• [EXERCISE GOAL]: Set down each entry exactly as it stands, without altering a single character.

[Collected data]
= Beginning of Section =
Calculated properties

gas-phase dissociative ionization e⁻ + AlH3(NEtMe2) → AlH3 + NEtMe2⁺ + 2 e⁻
functional: r²SCAN-D4//ωB97X-D3(BJ)
remark: not checked against measurements
thermodynamic energy threshold E_thr at 0 K: 8.71 eV

isolated neutral Mn–Ni diatomic system, spin-polarized (unrestricted), lowest state found
functional: scalar-relativistic MP2
remark: less sure, as one determinant describes the pair poorly; unlike r2SCAN's
net unpaired electron count at an internuclear distance of 0.5 Å: 5
net unpaired electron count at an internuclear distance of 1.8 Å: 7

SiO2(0001) (α-quartz, 9.7 geminal SiOH/nm²), etch step (*O)SiCl3 + HF(g) → *OH + SiCl3F(g) (HF breaking the last Si-O back bond; once the site has reacted with 1 HCl), 1.44 nm² surface cell
functional: r²SCAN+rVV10
remark: not checked against measurements
adsorption energy of the pre-reaction complex (negative if exothermic): -0.48 eV
overall reaction energy (isolated reactants to isolated products): -0.44 eV
reaction energy from separated reactants to adsorbed products: -0.94 eV
E_des of the gaseous product: 0.50 eV

Ir-for-W substitution in amorphous WSi2, mean across local environments, one per site
functional: PBEsol on r²SCAN geometries
remark: not checked against measurements; a learned potential made the glass
substitutional defect formation energy (bulk Ir and bulk W reservoirs): -0.59 eV

gas-phase reaction SiH2 → SiH + H
functional: PBE0-D3(BJ)
BDE_298: 305.2 kJ mol⁻¹
ΔrS(298 K, 1 bar): 105 J/(mol K)

Pca2_1 HfO2 (001) slab in vacuum (6 cation layers), 1 by 2 cell, polar axis c, positive face gains 3 F⁻ and negative face has as many O swapped out for F per 52 Å² cell
functional: r²SCAN+rVV10
remark: not checked against measurements; it may have no barrier to the lower form; only metastable
electron potential energy in vacuum outside the positive polar surface minus that outside the negative one: -0.60 eV

Si3N4/GaN stack with interfaces on the polar GaN faces, mean line of the regular Si atoms inside the amorphous Si3N4 in a stack
functional: PBEsol on HSE06 geometries
remark: one small model of the interface; the frozen core made Si's shifts 12% too large in test molecules
site-to-site standard deviation of the initial-state Si 2p binding energy shift: 0.45 eV

zirconium at the Σ5 (210)[001] symmetric tilt grain boundary in bcc molybdenum, 0.89 nm² per solute atom
functional: DFT-PBEsol
remark: only its sign in r2SCAN was checked against measurements
solute-induced change in the work of separation per solute atom in the Rice-Wang model, lowest-energy site on either fracture surface (negative = embrittling): -0.61 eV

PH3 adsorbed on W(110)-(2×1)-O with 0.5 ML O in threefold hollows, adsorbed without dissociation, 0.88/nm²
functional: r²SCAN+rVV10
remark: at best metastable, as a reacted form is lower in r2SCAN+rVV10
deformation energy of the surface: 0.24 eV
molecular deformation energy on adsorption: 0.08 eV
interaction energy of the strained adsorbate and surface in the distortion/interaction analysis: -1.54 eV
ΔEc,nl on adsorption (nonlocal dispersion term): -0.26 eV
adsorption ΔZPE: 0.10 eV
highest harmonic vibrational frequency of the adsorbate: 2453 1/cm

gas-phase ion-pair formation e⁻ + GeMe3(NEtMe) → GeMe3⁻ + NEtMe⁺ (rearranged) + e⁻
functional: r²SCAN-D4//ωB97X-D3(BJ)
remark: not checked against measurements
thermodynamic energy threshold E_thr at 0 K: 7.13 eV

amorphous Si3N4 with 4.3 NH2 and 4.3 NH per 100 Å² of surface, reaction RuO4 → RuO4* (in which the surface's Si-N bond parts) at a full inhibitor layer of butyltrihydroxysilane (bound by Si(nBu)(OH)3 + NH2* → SiC4H11O3* + NH3; 3.4 per nm²), 1.16 nm² supercell
functional: HSE06-D3(BJ)//r²SCAN+rVV10
remark: not checked against measurements; a structure isn't fully relaxed; from a constrained structure, not a true saddle; its edge-sharing tetrahedra may be unusually reactive; its electronic state is in doubt; one patch of a glass that a learned potential made; the slab has a lower form
transition-state energy relative to the separated reactants: 2.23 eV
transition-state energy relative to the adsorbed state: 2.64 eV
ETS(inhibited) − ETS(uninhibited), each at its best site: 1.68 eV

a free-standing (001) film of 4 cation layers cut from monoclinic (P21/c) ZrO2, with 2 × (O replaced by 2 F) on each face per 27 Å² cell
functional: LDA on r²SCAN+rVV10 geometries
remark: not checked against measurements
surface energy σ (mean of both faces, relative to the crystal and free HF and H2O at 0 K): -1.04 J m⁻²
E_rel w.r.t. bulk monoclinic P21/c, HF(g) and H2O(g) at 0 K: -435.7 meV per cation
reaction energy relative to the bare film per O replaced by 2 F, consuming HF and releasing H2O (negative if favorable): -2.391 eV
size of the vacuum-level shift from one face to the other: 0.01 eV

Computed values

| compound | symmetry | system | functional | total magnetic moment per cell [μ_B] | maximum local spin moment [μ_B] |
|---|---|---|---|---|---|
| Ag4Mn3Te8 | R-3m | Al substituting for Mn, 1 in 6 | HSE06 | 18.71 | 4.401 |
| KC | I4$_1$/acd | boron replacing carbon, substituted fraction x = 1/16 | r2SCAN+D4 | 1 | 0.166 |
| fergusonite lanthanum niobate | - | nickel replacing niobium, substituted fraction x = 1/4 | PBEsol | 5 | 2.075 |
| LiLuC$_2$O$_6$ | R$\bar{3}$ | lead replacing lutetium, substituted fraction x = 1/4 | r2SCAN+rVV10 | 1 | 0.195 |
= End of Section =
• [EXERCISE RESPONSE]:
Calculated properties

gas-phase dissociative ionization e⁻ + AlH3(NEtMe2) → AlH3 + NEtMe2⁺ + 2 e⁻
functional: r²SCAN-D4//ωB97X-D3(BJ)
remark: not checked against measurements
thermodynamic energy threshold E_thr at 0 K: 8.71 eV

isolated neutral Mn–Ni diatomic system, spin-polarized (unrestricted), lowest state found
functional: scalar-relativistic MP2
remark: less sure, as one determinant describes the pair poorly; unlike r2SCAN's
net unpaired electron count at an internuclear distance of 0.5 Å: 5
net unpaired electron count at an internuclear distance of 1.8 Å: 7

SiO2(0001) (α-quartz, 9.7 geminal SiOH/nm²), etch step (*O)SiCl3 + HF(g) → *OH + SiCl3F(g) (HF breaking the last Si-O back bond; once the site has reacted with 1 HCl), 1.44 nm² surface cell
functional: r²SCAN+rVV10
remark: not checked against measurements
adsorption energy of the pre-reaction complex (negative if exothermic): -0.48 eV
overall reaction energy (isolated reactants to isolated products): -0.44 eV
reaction energy from separated reactants to adsorbed products: -0.94 eV
E_des of the gaseous product: 0.50 eV

Ir-for-W substitution in amorphous WSi2, mean across local environments, one per site
functional: PBEsol on r²SCAN geometries
remark: not checked against measurements; a learned potential made the glass
substitutional defect formation energy (bulk Ir and bulk W reservoirs): -0.59 eV

gas-phase reaction SiH2 → SiH + H
functional: PBE0-D3(BJ)
BDE_298: 305.2 kJ mol⁻¹
ΔrS(298 K, 1 bar): 105 J/(mol K)

Pca2_1 HfO2 (001) slab in vacuum (6 cation layers), 1 by 2 cell, polar axis c, positive face gains 3 F⁻ and negative face has as many O swapped out for F per 52 Å² cell
functional: r²SCAN+rVV10
remark: not checked against measurements; it may have no barrier to the lower form; only metastable
electron potential energy in vacuum outside the positive polar surface minus that outside the negative one: -0.60 eV

Si3N4/GaN stack with interfaces on the polar GaN faces, mean line of the regular Si atoms inside the amorphous Si3N4 in a stack
functional: PBEsol on HSE06 geometries
remark: one small model of the interface; the frozen core made Si's shifts 12% too large in test molecules
site-to-site standard deviation of the initial-state Si 2p binding energy shift: 0.45 eV

zirconium at the Σ5 (210)[001] symmetric tilt grain boundary in bcc molybdenum, 0.89 nm² per solute atom
functional: DFT-PBEsol
remark: only its sign in r2SCAN was checked against measurements
solute-induced change in the work of separation per solute atom in the Rice-Wang model, lowest-energy site on either fracture surface (negative = embrittling): -0.61 eV

PH3 adsorbed on W(110)-(2×1)-O with 0.5 ML O in threefold hollows, adsorbed without dissociation, 0.88/nm²
functional: r²SCAN+rVV10
remark: at best metastable, as a reacted form is lower in r2SCAN+rVV10
deformation energy of the surface: 0.24 eV
molecular deformation energy on adsorption: 0.08 eV
interaction energy of the strained adsorbate and surface in the distortion/interaction analysis: -1.54 eV
ΔEc,nl on adsorption (nonlocal dispersion term): -0.26 eV
adsorption ΔZPE: 0.10 eV
highest harmonic vibrational frequency of the adsorbate: 2453 1/cm

gas-phase ion-pair formation e⁻ + GeMe3(NEtMe) → GeMe3⁻ + NEtMe⁺ (rearranged) + e⁻
functional: r²SCAN-D4//ωB97X-D3(BJ)
remark: not checked against measurements
thermodynamic energy threshold E_thr at 0 K: 7.13 eV

amorphous Si3N4 with 4.3 NH2 and 4.3 NH per 100 Å² of surface, reaction RuO4 → RuO4* (in which the surface's Si-N bond parts) at a full inhibitor layer of butyltrihydroxysilane (bound by Si(nBu)(OH)3 + NH2* → SiC4H11O3* + NH3; 3.4 per nm²), 1.16 nm² supercell
functional: HSE06-D3(BJ)//r²SCAN+rVV10
remark: not checked against measurements; a structure isn't fully relaxed; from a constrained structure, not a true saddle; its edge-sharing tetrahedra may be unusually reactive; its electronic state is in doubt; one patch of a glass that a learned potential made; the slab has a lower form
transition-state energy relative to the separated reactants: 2.23 eV
transition-state energy relative to the adsorbed state: 2.64 eV
ETS(inhibited) − ETS(uninhibited), each at its best site: 1.68 eV

a free-standing (001) film of 4 cation layers cut from monoclinic (P21/c) ZrO2, with 2 × (O replaced by 2 F) on each face per 27 Å² cell
functional: LDA on r²SCAN+rVV10 geometries
remark: not checked against measurements
surface energy σ (mean of both faces, relative to the crystal and free HF and H2O at 0 K): -1.04 J m⁻²
E_rel w.r.t. bulk monoclinic P21/c, HF(g) and H2O(g) at 0 K: -435.7 meV per cation
reaction energy relative to the bare film per O replaced by 2 F, consuming HF and releasing H2O (negative if favorable): -2.391 eV
size of the vacuum-level shift from one face to the other: 0.01 eV

Computed values

| compound | symmetry | system | functional | total magnetic moment per cell [μ_B] | maximum local spin moment [μ_B] |
|---|---|---|---|---|---|
| Ag4Mn3Te8 | R-3m | Al substituting for Mn, 1 in 6 | HSE06 | 18.71 | 4.401 |
| KC | I4$_1$/acd | boron replacing carbon, substituted fraction x = 1/16 | r2SCAN+D4 | 1 | 0.166 |
| fergusonite lanthanum niobate | - | nickel replacing niobium, substituted fraction x = 1/4 | PBEsol | 5 | 2.075 |
| LiLuC$_2$O$_6$ | R$\bar{3}$ | lead replacing lutetium, substituted fraction x = 1/4 | r2SCAN+rVV10 | 1 | 0.195 |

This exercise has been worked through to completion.